This task calls for copying each line below that contains "edges".

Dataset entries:
--------------------------------

{"compound": "amorphous Si53Zr47 oxide", "method": "ML-r2SCAN with HSE06's shift", "remark": "a learned potential made the glass; this method failed a lab check", "predicted Tauc band gap [eV]": 5.6}
{"compound": "melt-quenched amorphous B2O3–SiO2–Ta2O5 (37.2 mol% B2O3, 45 mol% SiO2, 17.8 mol% Ta2O5)", "method": "ML-r2SCAN with HSE06's shift", "remark": "a learned potential made the glass; this method failed a lab check", "predicted Tauc band gap [eV]": 5.4}
{"compound": "amorphous Te73Hf20W7 oxide", "method": "ML-r2SCAN with HSE06's shift", "remark": "a learned potential made the glass; this method failed a lab check", "predicted Tauc band gap [eV]": 3.7}
{"compound": "melt-quenched amorphous P2O5–HfO2 (55 mol% P2O5, 45 mol% HfO2)", "method": "ML-r2SCAN with HSE06's shift", "remark": "a learned potential made the glass; this method failed a lab check", "predicted Tauc band gap [eV]": 6.6}
{"compound": "amorphous Hf86Zr7Y7 oxide", "method": "ML-r2SCAN with HSE06's shift", "remark": "a learned potential made the glass; this method failed a lab check", "predicted Tauc band gap [eV]": 5.4}
{"compound": "melt-quenched amorphous Zn10As27Sb21Te42 (at.%)", "method": "ML-r2SCAN with HSE06's shift", "remark": "a learned potential made the glass; this method failed a lab check", "predicted Tauc band gap [eV]": 0.7}
{"compound": "melt-quenched amorphous HfO2–La2O3–Y2O3 (89.5 mol% HfO2, 5.5 mol% La2O3, 5 mol% Y2O3)", "method": "ML-r2SCAN with HSE06's shift", "remark": "a learned potential made the glass; this method failed a lab check", "predicted Tauc band gap [eV]": 5.5}
{"compound": "amorphous Si66Zn30B4 oxynitride with 45% N", "method": "ML-r2SCAN with HSE06's shift", "remark": "a learned potential made the glass; this method failed a lab check", "predicted Tauc band gap [eV]": 4.2}
{"compound": "melt-quenched amorphous HfO2–Ta2O5–SiO2 (74.9 mol% HfO2, 11.7 mol% Ta2O5, 13.4 mol% SiO2)", "method": "ML-r2SCAN with HSE06's shift", "remark": "a learned potential made the glass; this method failed a lab check", "predicted Tauc band gap [eV]": 5.1}
{"compound": "amorphous Hf54Ta39Al7 oxide", "method": "ML-r2SCAN with HSE06's shift", "remark": "a learned potential made the glass; this method failed a lab check", "predicted Tauc band gap [eV]": 4.9}
{"compound": "a-Ta44Al39Sb17 (at.%)", "method": "ML-r2SCAN with HSE06's shift", "remark": "a learned potential made the glass; this method failed a lab check", "predicted Tauc band gap [eV]": 2.5}
{"compound": "amorphous Ti65Ni19Ge8Al8 oxide", "method": "ML-r2SCAN with HSE06's shift", "remark": "a learned potential made the glass; this method failed a lab check", "predicted Tauc band gap [eV]": 4.0}
{"compound": "melt-quenched amorphous La2O3–Nb2O5–TiO2 (39.5 mol% La2O3, 21.8 mol% Nb2O5, 38.7 mol% TiO2)", "method": "ML-r2SCAN with HSE06's shift", "remark": "a learned potential made the glass; this method failed a lab check", "predicted Tauc band gap [eV]": 4.6}
{"compound": "melt-quenched amorphous HfO2–TiO2–MgO (44 mol% HfO2, 40 mol% TiO2, 16 mol% MgO)", "method": "ML-r2SCAN with HSE06's shift", "remark": "a learned potential made the glass; this method failed a lab check", "predicted Tauc band gap [eV]": 4.3}
{"compound": "amorphous Al56Na44 oxide", "method": "ML-r2SCAN with HSE06's shift", "remark": "a learned potential made the glass; this method failed a lab check", "predicted Tauc band gap [eV]": 4.8}
{"compound": "amorphous As23Ge24Se47Ga6", "method": "ML-r2SCAN with HSE06's shift", "remark": "a learned potential made the glass; this method failed a lab check", "predicted Tauc band gap [eV]": 1.2}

{"compound": "AlP", "space_group": "F-43m", "system": "oxygen dopant on a phosphorus site (O_P)", "method": "ML-DD-RSH-CAM", "remark": "further charges may be stable", "(-/0) defect level above the top of the valence band [eV]": 2.20}
{"compound": "MgZnTe₂", "space_group": "P-4m2", "system": "zinc-on-tellurium antisite (Zn_Te)", "method": "ML-r²SCAN+rVV10 with HSE06 band edges", "remark": "further charges may be stable", "(-/0) defect level above the top of the valence band [eV]": 1.92}
{"compound": "beta-Li₃BN₂", "system": "beryllium dopant on a boron site (Be_B)", "method": "ML-r²SCAN with HSE06 band edges", "remark": "further charges may be stable", "(-/0) defect level above the top of the valence band [eV]": 1.09}
{"compound": "Mg₂NiO₃", "space_group": "Cc", "system": "oxygen-on-nickel antisite (O_Ni)", "method": "ML-r²SCAN with HSE06 band edges", "remark": "further charges may be stable", "(-/0) defect level above the top of the valence band [eV]": 2.27}
{"compound": "RbCl₃", "space_group": "Pnma", "system": "fluorine dopant on a chlorine site (F_Cl)", "method": "ML-HSE", "remark": "further charges may be stable", "(-/0) defect level above the top of the valence band [eV]": 2.41}
{"compound": "Mg₃CdSb₈", "space_group": "C222", "system": "interstitial cadmium (Cdᵢ)", "method": "ML-r²SCAN+rVV10 with HSE06 band edges", "remark": "further charges may be stable", "(-/0) defect level above the top of the valence band [eV]": 1.25}
{"compound": "YMn₂S₄", "space_group": "P-1", "system": "phosphorus dopant on a sulfur site (P_S)", "method": "ML-r²SCAN with HSE06 band edges", "remark": "further charges may be stable", "(-/0) defect level above the top of the valence band [eV]": 0.62}
{"compound": "SrMg(AsO₄)F", "space_group": "C2/c", "system": "carbon dopant on an oxygen site (C_O)", "method": "ML-r²SCAN with HSE06 band edges", "remark": "further charges may be stable", "(-/0) defect level above the top of the valence band [eV]": 4.25}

Surrogate-model predictions:

Within ML-r2SCAN+rVV10 shifted to the HSE06 gap, C18H24CuN12Rh10Sc2 (space group P-1, triclinic) is found to have a birefringence at 589 nm of 0.35.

--------------------------------

ANSWER BOX →
{"compound": "MgZnTe₂", "space_group": "P-4m2", "system": "zinc-on-tellurium antisite (Zn_Te)", "method": "ML-r²SCAN+rVV10 with HSE06 band edges", "remark": "further charges may be stable", "(-/0) defect level above the top of the valence band [eV]": 1.92}
{"compound": "beta-Li₃BN₂", "system": "beryllium dopant on a boron site (Be_B)", "method": "ML-r²SCAN with HSE06 band edges", "remark": "further charges may be stable", "(-/0) defect level above the top of the valence band [eV]": 1.09}
{"compound": "Mg₂NiO₃", "space_group": "Cc", "system": "oxygen-on-nickel antisite (O_Ni)", "method": "ML-r²SCAN with HSE06 band edges", "remark": "further charges may be stable", "(-/0) defect level above the top of the valence band [eV]": 2.27}
{"compound": "Mg₃CdSb₈", "space_group": "C222", "system": "interstitial cadmium (Cdᵢ)", "method": "ML-r²SCAN+rVV10 with HSE06 band edges", "remark": "further charges may be stable", "(-/0) defect level above the top of the valence band [eV]": 1.25}
{"compound": "YMn₂S₄", "space_group": "P-1", "system": "phosphorus dopant on a sulfur site (P_S)", "method": "ML-r²SCAN with HSE06 band edges", "remark": "further charges may be stable", "(-/0) defect level above the top of the valence band [eV]": 0.62}
{"compound": "SrMg(AsO₄)F", "space_group": "C2/c", "system": "carbon dopant on an oxygen site (C_O)", "method": "ML-r²SCAN with HSE06 band edges", "remark": "further charges may be stable", "(-/0) defect level above the top of the valence band [eV]": 4.25}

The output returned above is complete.